# Task description
The expected answer holds every line from the first line of the data below through the line containing "crystal of GaN", exactly as written, and no other line.

[Collected data entries]
◇ ◇ ◇

Simulation summary

When Sc4MgIr2Zn (space group R-3m) is calculated with r2SCAN meta-GGA, the computed band gap with spin-orbit coupling is 0.00 eV.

First-principles data

crystal  theory  remark  result
crystal of GaN with magnesium doping of 10^16.5 per cm³, thermally annealed at 800 °C following 1400 °C growth at anion share 1 under hydrogen at 10^0 bar  Ours   (r2SCAN)  hydrogen from H2 or its compound with the anion, whichever gives it the lower chemical potential  Fermi level position at room temperature 0.230 eV
crystal of GeO2 with gallium doping of 10^15.1 per cm³, thermally annealed at 950 °C following 950 °C growth at anion share 1 under hydrogen at 10^0 bar  Ours   (r2SCAN)  hydrogen from H2 or its compound with the anion, whichever gives it the lower chemical potential  Fermi level position at room temperature 0.269 eV; acceptor level E_A 0.112 eV; supersaturation of the dopant -2.18 eV
(Li, F)-codoped ZnO (10^18.1 and 10^17.9 cm⁻³, respectively) grown at 1000 °C with anion share 0.9 under a hydrogen partial pressure of 10^0 bar and post-annealed at 900 °C  Ours   (r2SCAN)  hydrogen from H2 or its compound with the anion, whichever gives it the lower chemical potential  Fermi level position at room temperature 0.250 eV; acceptor level E_A 0.234 eV; decimal logarithm of the compensation charge density in cm⁻³ 17.81; log10 of the solubility limit in cm⁻³ 20.82; supersaturation of the dopant -0.123 eV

◇ ◇ ◇

# Reply
Simulation summary

When Sc4MgIr2Zn (space group R-3m) is calculated with r2SCAN meta-GGA, the computed band gap with spin-orbit coupling is 0.00 eV.

First-principles data

crystal  theory  remark  result
crystal of GaN with magnesium doping of 10^16.5 per cm³, thermally annealed at 800 °C following 1400 °C growth at anion share 1 under hydrogen at 10^0 bar  Ours   (r2SCAN)  hydrogen from H2 or its compound with the anion, whichever gives it the lower chemical potential  Fermi level position at room temperature 0.230 eV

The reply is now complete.